WHAT NEEDS TO BE DONE
Please count the lines in the records below that include the word "Answer" and report only the total.

SUPPLIED DATA
____________
Task: estimate the ML-r2SCAN, quasi-harmonic to first order result for Ac$_{3}$La$_{3}$Th$_{3}$Ta$_{2}$Si$_{3}$O$_{26}$ [P2$_{1}$/c].
Answer: mean linear thermal expansion at 300 K by r2SCAN 7.4 10⁻⁶/K

Task: estimate the ML-r2SCAN+rVV10 result for HgGa$_{2}$Te$_{2}$ [R$\bar{3}$m].
Answer: predicted band gap 0.68 eV

Q: What does ML-DFT-r2SCAN give for ErPdGa [Pnma]?
A: The formation energy is -0.97 eV/atom.

Task: estimate the ML-r2SCAN+rVV10 with HSE06 band edges result for the Ir(111)/1L-Bi$_{2}$Te$_{3}$ junction (remark: this method failed a lab check).
Answer: electron barrier -0.59 eV

Task: estimate the ML-r2SCAN+rVV10 result for amorphous Si46Al32B22 oxynitride with 19% N (remark: a learned potential made the glass).
Answer: formation energy -2.52 eV/atom

Q: What does ML-DFT-r2SCAN give for CaB$_{4}$Se$_{7}$ [P1] (remark: without LO-TO splitting)?
A: The highest zone-center phonon is 701 cm-1.

Task: estimate the ML-DFT-r2SCAN result for Gd2Sc4WN8 [P-1].
Answer: formation energy -1.71 eV/atom

Q: What does ML-DFT-r2SCAN give for a-Fe–Zr–B (71 at.% Fe, 9 at.% Zr and 20 at.% B) (remark: a learned potential made the glass)?
A: The density is 7.24 g/cm³.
____________
RESPONSE BOX
5